• _WORK REQUEST_: Set down each line from the start of the material exactly, please, up to and including the one that contains "N 3.035 5.768 0.859".

• _DATA UNDER STUDY_:
A periodic cell (Ga75H21N145Si50, charge -3), relaxed in r2SCAN:
291
Lattice="11.4786 0 0 -0.4415 11.4701 0 -0.2932 -0.2245 23.9293" pbc="T T T"
H 7.218 10.248 0.027
N 10.154 1.189 0.43
N 0.025 6.584 0.536
N 9.145 4.363 0.651
N 1.684 0.392 0.806
N 6.97 1.93 0.766
N 3.828 2.69 0.827
N 0.77 3.516 0.8
N 6.117 4.96 0.758
N 10.535 9.582 0.803
N 4.29 11.057 0.78
N 3.035 5.768 0.859
N 8.321 7.333 0.944
N 5.269 8.049 0.906
N 2.156 8.808 0.853
N 7.408 10.368 1.01
Ga 8.715 2.46 1.244
Ga 0.4 1.637 1.346
Ga 9.228 10.928 1.322
Ga 5.684 3.146 1.407
Ga 10.928 4.808 1.359
Ga 4.729 6.239 1.437
Ga 1.745 6.987 1.427
Ga 10.157 7.784 1.418
Ga 0.839 10.151 1.395
Ga 6.52 0.243 1.451
Ga 3.359 0.875 1.453
Ga 2.576 4.071 1.459
Ga 7.836 5.541 1.459
Ga 3.909 9.303 1.502
Ga 7.005 8.578 1.589
N 8.761 2.454 3.239
N 10.914 4.695 3.22
N 0.346 1.691 3.306
N 9.215 10.9 3.287
N 6.52 0.172 3.392
N 3.466 0.94 3.392
N 5.644 3.253 3.356
N 2.557 3.997 3.391
N 7.854 5.542 3.372
N 4.776 6.307 3.398
N 1.61 7.044 3.402
N 10.144 7.779 3.367
N 3.898 9.34 3.41
N 0.814 10.103 3.353
N 7.012 8.583 3.485
Ga 9.174 4.224 3.949
Ga 1.676 0.429 3.995
Ga 10.077 1.21 3.981
Ga 6.989 1.977 3.967
Ga 3.886 2.736 4.027
Ga 0.786 3.467 3.96
Ga 6.082 5.03 4.032
Ga 2.969 5.809 4.036
Ga 2.099 8.826 4.039
Ga 10.537 9.609 3.995
Ga 7.452 10.41 4.02
Ga 8.388 7.315 4.067
Ga 5.227 8.072 4.077
Ga 4.328 11.142 4.061
Ga -0.118 6.374 4.183
N 1.692 0.501 5.946
N 10.069 1.248 5.931
N 6.984 2.006 5.919
N 0.81 3.493 5.902
N 9.151 4.26 5.888
N 10.537 9.736 5.926
N 3.892 2.798 5.962
N 6.084 5.086 5.963
N 2.898 5.9 5.984
N 8.478 7.371 5.996
N 5.258 8.122 5.998
N 2.174 8.961 5.958
N 7.45 10.431 5.959
N 4.346 11.2 5.988
Ga 10.979 4.894 6.331
Ga 6.555 0.234 6.61
Ga 3.447 1.015 6.621
Ga 0.358 1.76 6.605
Ga 8.741 2.51 6.585
Ga 5.664 3.283 6.6
Ga 2.541 4.076 6.596
Ga 7.893 5.595 6.557
Ga 4.714 6.35 6.61
Ga 7.065 8.626 6.593
Ga 3.92 9.41 6.624
Ga 0.825 10.202 6.617
Ga 9.21 10.941 6.616
Ga 1.492 7.266 6.679
Ga 10.382 7.929 6.685
N 10.993 4.89 8.395
N 8.747 2.546 8.529
N 5.664 3.285 8.535
N 2.575 4.062 8.54
N 7.881 5.62 8.485
N 4.778 6.348 8.54
N 6.995 8.672 8.526
N 6.55 0.247 8.554
N 3.441 1.018 8.554
N 0.365 1.79 8.553
N 1.742 7.148 8.613
N 10.094 7.981 8.632
N 3.895 9.415 8.552
N 0.818 10.187 8.572
N 9.212 10.959 8.568
Ga 9.228 4.361 9.073
Ga 6.124 5.077 9.14
Ga -0.052 6.658 9.141
Ga 8.333 7.405 9.134
Ga 10.079 1.28 9.188
Ga 6.978 2.03 9.215
Ga 0.813 3.587 9.178
Ga 3.015 5.836 9.211
Ga 5.227 8.141 9.155
Ga 7.438 10.448 9.196
Ga 4.311 11.206 9.206
Ga 1.692 0.498 9.254
Ga 3.891 2.79 9.255
Ga 2.144 8.924 9.253
Ga 10.554 9.746 9.314
N 9.204 4.381 11.018
N 10.039 1.29 11.118
N 6.145 5.093 11.056
N 3.008 5.838 11.149
N -0.061 6.667 11.07
N 8.341 7.427 11.056
N 5.242 8.125 11.089
N 4.278 11.157 11.109
N 1.627 0.458 11.166
N 6.97 2.011 11.181
N 3.906 2.811 11.171
N 0.82 3.575 11.191
N 2.15 8.885 11.208
N 7.433 10.445 11.15
N 10.55 9.775 11.338
Ga 10.966 4.896 11.636
Ga 6.444 0.194 11.745
Ga 8.751 2.604 11.684
Ga 7.866 5.663 11.684
Ga 4.795 6.328 11.703
Ga 10.095 7.935 11.736
Ga 6.997 8.649 11.713
Ga 0.349 1.748 11.808
Ga 5.651 3.326 11.817
Ga 1.688 7.086 11.81
Ga 3.937 9.386 11.77
Ga 9.131 11.041 11.849
Ga 2.625 4.062 11.917
Ga 0.939 10.184 11.997
Ga 3.37 0.995 12.141
H 0.169 1.568 13.351
N 8.979 2.943 13.547
N 10.805 5.202 13.582
N 8.097 5.786 13.618
N 4.876 6.322 13.605
N 10.009 7.824 13.646
N 7.015 8.344 13.624
N 5.721 11.193 13.568
N 5.75 3.681 13.687
N 1.419 7.119 13.746
N 2.967 4.323 13.801
N 4.039 8.811 13.785
N 9.077 -0.036 13.919
H 4.538 1.719 13.877
H 6.652 4.12 13.851
H 0.001 4.533 13.984
N 1.51 9.78 13.994
Si 9.162 4.569 14.065
Si 8.409 7.422 14.147
H 4.188 9.77 14.13
Si 5.472 7.752 14.2
Si 4.59 4.787 14.288
Si -0.2 6.835 14.258
H 0.459 2.638 14.427
H 9.401 10.964 14.447
Si 2.386 8.343 14.483
Si 5.567 1.013 14.615
Si 7.036 11.038 14.615
Si 8.809 1.683 14.68
N 0.572 3.368 15.141
N 7.247 1.264 15.232
Si 2.213 3.868 15.239
Si 0.881 10.571 15.282
N 1.503 0.773 15.547
N 9.222 4.325 15.735
N 10.659 10.61 15.722
N 3.372 2.677 15.844
N 10.078 1.81 15.907
N 5.698 7.642 15.919
N 8.482 7.813 15.875
N 4.634 0.267 15.996
N -0.369 6.765 16.023
N 6.651 10.126 16.001
Si 10.622 3.43 16.141
N 4.689 4.835 16.066
N 2.813 8.026 16.186
Si -0.121 0.781 16.294
Si 3.033 1.115 16.288
H 9.085 5.118 16.346
N 1.955 5.204 16.414
Si 7.058 8.533 16.476
Si 4.567 3.309 16.907
Si 9.825 7.554 16.902
Si 4.379 7.871 16.92
N 1.297 10.005 16.939
H 6.409 1.966 17.006
Si 5.279 10.76 16.976
Si 0.508 5.709 17.148
Si 3.455 5.341 17.2
Si -0.355 10.174 17.33
N 11.065 4.165 17.603
Si 2.524 9.123 17.616
N 4.278 9.478 17.629
N 5.71 2.305 17.675
H 6.811 6.021 17.842
N 2.609 1.297 17.941
N -0.152 0.292 18.032
N 10.318 8.88 17.964
N 9.404 6.405 18.096
N 4.06 6.643 18.115
N 6.87 0.066 18.204
N 3.539 3.944 18.183
N 7.112 8.704 18.192
H 2.043 0.568 18.344
H 8.752 2.089 18.61
N 0.607 6.697 18.599
Si 7.932 5.961 18.792
Si 2.689 2.69 18.913
Si 7.384 10.306 18.903
Si 10.054 3.843 19.032
Si 5.921 1.24 19.128
N 9.622 2.163 19.134
N 8.347 4.388 19.32
Si 10.353 0.648 19.432
Si 10.569 6.466 19.377
N 2.103 8.799 19.358
N 8.983 10.624 19.533
Si 6.502 8.073 19.743
Si 10.118 9.252 19.663
Si 4.273 6.231 19.823
N 1.298 2.984 19.939
Si 1.605 7.218 19.949
N 4.98 -0.099 19.954
N 3.795 2.267 20.136
N 10.918 4.924 20.07
N 5.425 4.865 20.167
N 6.39 2.442 20.348
N 2.563 5.807 20.276
N 7.502 6.807 20.263
N 9.904 7.724 20.331
N 4.896 7.869 20.298
N 6.636 9.704 20.335
Si 7.104 4.006 20.419
N 2.144 0.269 20.51
Si 1.119 4.603 20.597
N -0.027 9.843 20.629
Si 1.72 10.016 20.596
Si 4.89 3.331 20.748
Si 3.776 0.704 20.793
Si 4.781 9.699 20.807
Si 1.134 1.558 21.032
N 10.99 0.899 21.136
H -0.383 10.666 21.132
Si 8.698 7.324 21.48
H 0.175 8.189 21.535
N 0.708 7.32 21.572
N 3.14 9.835 21.685
Si 7.258 10.052 21.93
N 8.359 0.244 22.146
N 7.352 4.265 22.156
N 0.769 4.784 22.307
N 8.205 8.701 22.326
N 4.515 3.602 22.408
N 9.545 5.978 22.358
N 5.527 10.11 22.413
H 7.565 0.776 22.523
N 4.079 0.901 22.471
Si 9.802 1.218 22.504
N 1.681 2.262 22.511
N 10.114 2.992 22.506
H 5.491 6.087 22.552
Si -0.161 6.193 22.656
Si 8.954 4.352 22.822
Si 5.78 4.691 22.94
Si 3.426 2.369 23.039
Si 0.383 3.304 23.021
Si 4.047 10.79 22.966
H 10.162 9.314 23.713
H 5.022 7.876 23.816
H 1.915 8.551 23.761
H 7.996 7.287 23.865

A periodic cell (Ga75H21N145Si50, charge -2, net moment 1 μB), relaxed in r2SCAN:
291
Lattice="11.4786 0 0 -0.4415 11.4701 0 -0.2932 -0.2245 23.9293" pbc="T T T"
H 7.317 10.289 0.029
N 10.181 1.223 0.449
N 0.063 6.632 0.52
N 9.198 4.403 0.678
N 1.7 0.442 0.836
N 7.011 1.964 0.785
N 3.856 2.711 0.841
N 0.781 3.57 0.831
N 6.16 4.974 0.764
N 3.108 5.755 0.776
N 2.203 8.888 0.774
N 10.562 9.621 0.804
N 4.324 11.1 0.78
N 8.353 7.356 0.947
N 5.301 8.077 0.89
N 7.45 10.401 1.021
Ga 8.754 2.498 1.272
Ga 1.85 7.039 1.285
Ga 0.422 1.689 1.385
Ga 5.712 3.167 1.422
Ga 10.973 4.884 1.432
Ga 4.773 6.259 1.415
Ga 10.192 7.823 1.416
Ga 0.864 10.187 1.393
Ga 9.267 10.962 1.357
Ga 6.558 0.272 1.456
Ga 3.383 0.904 1.472
Ga 2.601 4.101 1.467
Ga 7.872 5.563 1.474
Ga 3.946 9.338 1.487
Ga 7.035 8.607 1.577
N 1.808 7.132 3.212
N 8.81 2.498 3.271
N 10.98 4.848 3.327
N 9.251 10.924 3.324
N 6.558 0.199 3.403
N 3.483 0.956 3.414
N 0.369 1.759 3.353
N 5.664 3.26 3.374
N 2.574 4.019 3.401
N 7.89 5.549 3.382
N 4.845 6.319 3.373
N 10.175 7.809 3.358
N 3.956 9.384 3.396
N 0.829 10.135 3.356
N 7.041 8.607 3.473
Ga 1.683 0.457 4.008
Ga 10.107 1.233 4.011
Ga 7.026 2 3.978
Ga 3.897 2.752 4.037
Ga 0.791 3.553 4.033
Ga 9.237 4.275 3.994
Ga 6.121 5.035 4.031
Ga 3.038 5.835 3.978
Ga 8.408 7.325 4.048
Ga 2.156 8.873 3.992
Ga 10.563 9.603 4.025
Ga 7.479 10.423 4.024
Ga 5.257 8.087 4.058
Ga 4.363 11.168 4.064
Ga 0.134 6.602 4.168
N 6.98 1.979 5.943
N 9.13 4.222 5.924
N 3.002 5.839 5.937
N 2.172 8.957 5.932
N 1.659 0.484 5.975
N 10.086 1.2 5.972
N 3.867 2.764 5.986
N 0.733 3.598 5.987
N 6.084 5.04 5.97
N 8.335 7.336 5.972
N 5.233 8.106 5.991
N 10.527 9.558 5.974
N 7.454 10.414 5.974
N 4.345 11.182 6.005
Ga 1.521 7.141 6.39
Ga 6.557 0.207 6.607
Ga 3.426 0.976 6.617
Ga 0.355 1.789 6.629
Ga 8.746 2.471 6.591
Ga 5.649 3.251 6.59
Ga 2.523 4.07 6.591
Ga 10.832 5.02 6.6
Ga 7.868 5.55 6.564
Ga 4.749 6.317 6.595
Ga 7.022 8.614 6.578
Ga 3.901 9.383 6.605
Ga 0.792 10.141 6.611
Ga 9.238 10.859 6.616
Ga 10.213 7.619 6.694
N 7.86 5.564 8.515
N 4.77 6.294 8.549
N 1.682 7.086 8.467
N 6.98 8.627 8.531
N 6.536 0.19 8.575
N 3.436 0.972 8.582
N 0.38 1.726 8.612
N 8.74 2.491 8.553
N 5.652 3.237 8.55
N 2.561 4.022 8.562
N 10.975 4.763 8.618
N 3.879 9.359 8.553
N 0.806 10.157 8.599
N 9.205 10.917 8.583
N 10.073 7.932 8.671
Ga 9.188 4.298 9.137
Ga 6.109 5.023 9.149
Ga -0.073 6.598 9.125
Ga 8.313 7.353 9.141
Ga 5.219 8.085 9.133
Ga 10.075 1.232 9.195
Ga 6.978 1.978 9.188
Ga 3.878 2.761 9.205
Ga 0.816 3.514 9.245
Ga 2.973 5.821 9.158
Ga 2.106 8.835 9.179
Ga 7.44 10.393 9.185
Ga 4.303 11.14 9.168
Ga 1.696 0.443 9.277
Ga 10.534 9.687 9.294
N 10.053 1.245 11.146
N 9.169 4.337 11.075
N 6.12 4.986 11.111
N 2.987 5.804 11.133
N -0.067 6.633 11.072
N 8.316 7.368 11.066
N 5.232 8.049 11.08
N 4.265 11.094 11.115
N 6.978 1.956 11.166
N 3.884 2.76 11.175
N 2.128 8.83 11.168
N 7.424 10.391 11.163
N 1.717 0.434 11.287
N 0.82 3.518 11.267
N 10.548 9.753 11.35
Ga 10.946 4.865 11.634
Ga 6.469 0.147 11.707
Ga 8.759 2.561 11.702
Ga 7.847 5.618 11.726
Ga 4.774 6.253 11.691
Ga 10.079 7.896 11.716
Ga 6.982 8.588 11.708
Ga 3.91 9.278 11.731
Ga 3.492 0.971 11.846
Ga 5.657 3.222 11.766
Ga 1.661 7.05 11.807
Ga 0.339 1.711 11.864
Ga 2.588 4.059 11.914
Ga 9.122 10.999 11.866
Ga 0.918 10.103 12.001
H 0.179 1.507 13.404
N 6.088 -0.043 13.539
H 3.876 1.155 13.46
N 8.93 2.944 13.562
N 10.777 5.195 13.587
N 4.995 6.1 13.598
N 9.984 7.812 13.629
N 6.971 8.28 13.604
N 8.062 5.769 13.651
N 1.393 7.12 13.744
N 4.047 8.669 13.747
N 2.943 4.265 13.799
N 9.005 -0.008 13.949
N 5.567 3.136 13.857
H -0.027 4.53 13.991
N 1.569 9.809 13.97
H 6.539 3.371 14.088
Si 9.137 4.567 14.082
Si 8.391 7.413 14.146
H 4.253 9.612 14.113
Si 5.483 7.604 14.191
Si 4.55 4.641 14.345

• _TASK RESPONSE_:
A periodic cell (Ga75H21N145Si50, charge -3), relaxed in r2SCAN:
291
Lattice="11.4786 0 0 -0.4415 11.4701 0 -0.2932 -0.2245 23.9293" pbc="T T T"
H 7.218 10.248 0.027
N 10.154 1.189 0.43
N 0.025 6.584 0.536
N 9.145 4.363 0.651
N 1.684 0.392 0.806
N 6.97 1.93 0.766
N 3.828 2.69 0.827
N 0.77 3.516 0.8
N 6.117 4.96 0.758
N 10.535 9.582 0.803
N 4.29 11.057 0.78
N 3.035 5.768 0.859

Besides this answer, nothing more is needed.